Would you print all of the records below exactly, without skipping any?

----------------------------------------

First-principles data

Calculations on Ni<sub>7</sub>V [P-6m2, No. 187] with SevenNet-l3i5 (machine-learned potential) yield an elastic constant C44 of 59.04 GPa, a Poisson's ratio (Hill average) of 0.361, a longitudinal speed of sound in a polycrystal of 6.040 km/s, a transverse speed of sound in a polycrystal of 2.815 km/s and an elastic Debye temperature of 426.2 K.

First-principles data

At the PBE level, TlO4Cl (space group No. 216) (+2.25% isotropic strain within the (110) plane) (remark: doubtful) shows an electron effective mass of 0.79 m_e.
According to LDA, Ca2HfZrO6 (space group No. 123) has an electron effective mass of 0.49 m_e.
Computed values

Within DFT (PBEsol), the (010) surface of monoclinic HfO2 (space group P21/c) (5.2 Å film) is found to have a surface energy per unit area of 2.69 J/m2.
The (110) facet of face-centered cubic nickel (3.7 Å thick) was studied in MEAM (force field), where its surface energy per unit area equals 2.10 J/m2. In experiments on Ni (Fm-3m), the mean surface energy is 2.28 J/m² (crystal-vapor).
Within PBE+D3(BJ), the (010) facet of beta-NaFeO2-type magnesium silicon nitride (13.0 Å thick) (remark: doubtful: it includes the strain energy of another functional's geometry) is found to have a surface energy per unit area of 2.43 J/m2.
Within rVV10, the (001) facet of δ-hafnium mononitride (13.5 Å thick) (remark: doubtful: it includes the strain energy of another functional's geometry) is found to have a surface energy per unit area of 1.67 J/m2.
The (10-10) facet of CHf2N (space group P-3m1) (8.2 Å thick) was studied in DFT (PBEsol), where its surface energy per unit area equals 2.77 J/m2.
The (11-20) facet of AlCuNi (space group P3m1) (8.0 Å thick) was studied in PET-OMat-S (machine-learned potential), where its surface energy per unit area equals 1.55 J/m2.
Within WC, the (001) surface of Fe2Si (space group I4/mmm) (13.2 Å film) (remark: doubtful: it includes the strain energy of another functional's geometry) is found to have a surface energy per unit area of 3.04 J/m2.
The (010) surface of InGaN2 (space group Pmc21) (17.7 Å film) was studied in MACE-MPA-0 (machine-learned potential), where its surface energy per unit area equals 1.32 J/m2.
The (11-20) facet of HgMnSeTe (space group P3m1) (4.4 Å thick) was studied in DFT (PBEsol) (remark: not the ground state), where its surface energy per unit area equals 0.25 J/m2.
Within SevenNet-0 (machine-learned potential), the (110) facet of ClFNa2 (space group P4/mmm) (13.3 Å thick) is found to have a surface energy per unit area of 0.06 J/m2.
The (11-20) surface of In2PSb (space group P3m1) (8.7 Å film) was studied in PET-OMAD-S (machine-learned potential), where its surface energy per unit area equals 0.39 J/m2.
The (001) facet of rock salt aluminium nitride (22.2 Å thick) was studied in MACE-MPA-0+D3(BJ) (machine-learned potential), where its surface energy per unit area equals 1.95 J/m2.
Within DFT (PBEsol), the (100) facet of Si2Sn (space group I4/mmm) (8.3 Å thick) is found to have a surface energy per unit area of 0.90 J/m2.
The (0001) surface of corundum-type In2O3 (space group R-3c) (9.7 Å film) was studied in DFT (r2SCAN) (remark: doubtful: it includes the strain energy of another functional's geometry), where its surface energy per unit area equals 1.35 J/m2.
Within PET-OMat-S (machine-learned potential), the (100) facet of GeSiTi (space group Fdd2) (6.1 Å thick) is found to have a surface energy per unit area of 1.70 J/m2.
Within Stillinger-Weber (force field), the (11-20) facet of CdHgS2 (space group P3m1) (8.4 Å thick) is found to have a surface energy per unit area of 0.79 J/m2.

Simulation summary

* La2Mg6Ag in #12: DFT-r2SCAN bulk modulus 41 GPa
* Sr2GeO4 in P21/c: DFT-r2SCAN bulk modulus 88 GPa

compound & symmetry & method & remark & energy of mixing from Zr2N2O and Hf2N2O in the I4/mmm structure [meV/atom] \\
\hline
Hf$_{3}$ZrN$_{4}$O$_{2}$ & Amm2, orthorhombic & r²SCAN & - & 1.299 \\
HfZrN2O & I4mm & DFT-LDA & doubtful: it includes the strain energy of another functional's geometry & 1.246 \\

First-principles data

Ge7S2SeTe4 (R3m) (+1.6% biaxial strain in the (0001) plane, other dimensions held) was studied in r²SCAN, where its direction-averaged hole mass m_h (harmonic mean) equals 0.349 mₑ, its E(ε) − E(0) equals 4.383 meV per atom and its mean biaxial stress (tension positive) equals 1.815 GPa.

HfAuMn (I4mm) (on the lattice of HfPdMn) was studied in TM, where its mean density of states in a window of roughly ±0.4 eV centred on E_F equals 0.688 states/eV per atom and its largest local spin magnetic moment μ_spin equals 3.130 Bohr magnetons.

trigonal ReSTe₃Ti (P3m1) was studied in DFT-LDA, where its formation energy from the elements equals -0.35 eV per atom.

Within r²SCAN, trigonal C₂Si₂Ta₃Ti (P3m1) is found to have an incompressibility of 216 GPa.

----------------------------------------

▸ Output of the task
First-principles data

Calculations on Ni<sub>7</sub>V [P-6m2, No. 187] with SevenNet-l3i5 (machine-learned potential) yield an elastic constant C44 of 59.04 GPa, a Poisson's ratio (Hill average) of 0.361, a longitudinal speed of sound in a polycrystal of 6.040 km/s, a transverse speed of sound in a polycrystal of 2.815 km/s and an elastic Debye temperature of 426.2 K.

First-principles data

At the PBE level, TlO4Cl (space group No. 216) (+2.25% isotropic strain within the (110) plane) (remark: doubtful) shows an electron effective mass of 0.79 m_e.
According to LDA, Ca2HfZrO6 (space group No. 123) has an electron effective mass of 0.49 m_e.
Computed values

Within DFT (PBEsol), the (010) surface of monoclinic HfO2 (space group P21/c) (5.2 Å film) is found to have a surface energy per unit area of 2.69 J/m2.
The (110) facet of face-centered cubic nickel (3.7 Å thick) was studied in MEAM (force field), where its surface energy per unit area equals 2.10 J/m2. In experiments on Ni (Fm-3m), the mean surface energy is 2.28 J/m² (crystal-vapor).
Within PBE+D3(BJ), the (010) facet of beta-NaFeO2-type magnesium silicon nitride (13.0 Å thick) (remark: doubtful: it includes the strain energy of another functional's geometry) is found to have a surface energy per unit area of 2.43 J/m2.
Within rVV10, the (001) facet of δ-hafnium mononitride (13.5 Å thick) (remark: doubtful: it includes the strain energy of another functional's geometry) is found to have a surface energy per unit area of 1.67 J/m2.
The (10-10) facet of CHf2N (space group P-3m1) (8.2 Å thick) was studied in DFT (PBEsol), where its surface energy per unit area equals 2.77 J/m2.
The (11-20) facet of AlCuNi (space group P3m1) (8.0 Å thick) was studied in PET-OMat-S (machine-learned potential), where its surface energy per unit area equals 1.55 J/m2.
Within WC, the (001) surface of Fe2Si (space group I4/mmm) (13.2 Å film) (remark: doubtful: it includes the strain energy of another functional's geometry) is found to have a surface energy per unit area of 3.04 J/m2.
The (010) surface of InGaN2 (space group Pmc21) (17.7 Å film) was studied in MACE-MPA-0 (machine-learned potential), where its surface energy per unit area equals 1.32 J/m2.
The (11-20) facet of HgMnSeTe (space group P3m1) (4.4 Å thick) was studied in DFT (PBEsol) (remark: not the ground state), where its surface energy per unit area equals 0.25 J/m2.
Within SevenNet-0 (machine-learned potential), the (110) facet of ClFNa2 (space group P4/mmm) (13.3 Å thick) is found to have a surface energy per unit area of 0.06 J/m2.
The (11-20) surface of In2PSb (space group P3m1) (8.7 Å film) was studied in PET-OMAD-S (machine-learned potential), where its surface energy per unit area equals 0.39 J/m2.
The (001) facet of rock salt aluminium nitride (22.2 Å thick) was studied in MACE-MPA-0+D3(BJ) (machine-learned potential), where its surface energy per unit area equals 1.95 J/m2.
Within DFT (PBEsol), the (100) facet of Si2Sn (space group I4/mmm) (8.3 Å thick) is found to have a surface energy per unit area of 0.90 J/m2.
The (0001) surface of corundum-type In2O3 (space group R-3c) (9.7 Å film) was studied in DFT (r2SCAN) (remark: doubtful: it includes the strain energy of another functional's geometry), where its surface energy per unit area equals 1.35 J/m2.
Within PET-OMat-S (machine-learned potential), the (100) facet of GeSiTi (space group Fdd2) (6.1 Å thick) is found to have a surface energy per unit area of 1.70 J/m2.
Within Stillinger-Weber (force field), the (11-20) facet of CdHgS2 (space group P3m1) (8.4 Å thick) is found to have a surface energy per unit area of 0.79 J/m2.

Simulation summary

* La2Mg6Ag in #12: DFT-r2SCAN bulk modulus 41 GPa
* Sr2GeO4 in P21/c: DFT-r2SCAN bulk modulus 88 GPa

compound & symmetry & method & remark & energy of mixing from Zr2N2O and Hf2N2O in the I4/mmm structure [meV/atom] \\
\hline
Hf$_{3}$ZrN$_{4}$O$_{2}$ & Amm2, orthorhombic & r²SCAN & - & 1.299 \\
HfZrN2O & I4mm & DFT-LDA & doubtful: it includes the strain energy of another functional's geometry & 1.246 \\

First-principles data

Ge7S2SeTe4 (R3m) (+1.6% biaxial strain in the (0001) plane, other dimensions held) was studied in r²SCAN, where its direction-averaged hole mass m_h (harmonic mean) equals 0.349 mₑ, its E(ε) − E(0) equals 4.383 meV per atom and its mean biaxial stress (tension positive) equals 1.815 GPa.

HfAuMn (I4mm) (on the lattice of HfPdMn) was studied in TM, where its mean density of states in a window of roughly ±0.4 eV centred on E_F equals 0.688 states/eV per atom and its largest local spin magnetic moment μ_spin equals 3.130 Bohr magnetons.

trigonal ReSTe₃Ti (P3m1) was studied in DFT-LDA, where its formation energy from the elements equals -0.35 eV per atom.

Within r²SCAN, trigonal C₂Si₂Ta₃Ti (P3m1) is found to have an incompressibility of 216 GPa.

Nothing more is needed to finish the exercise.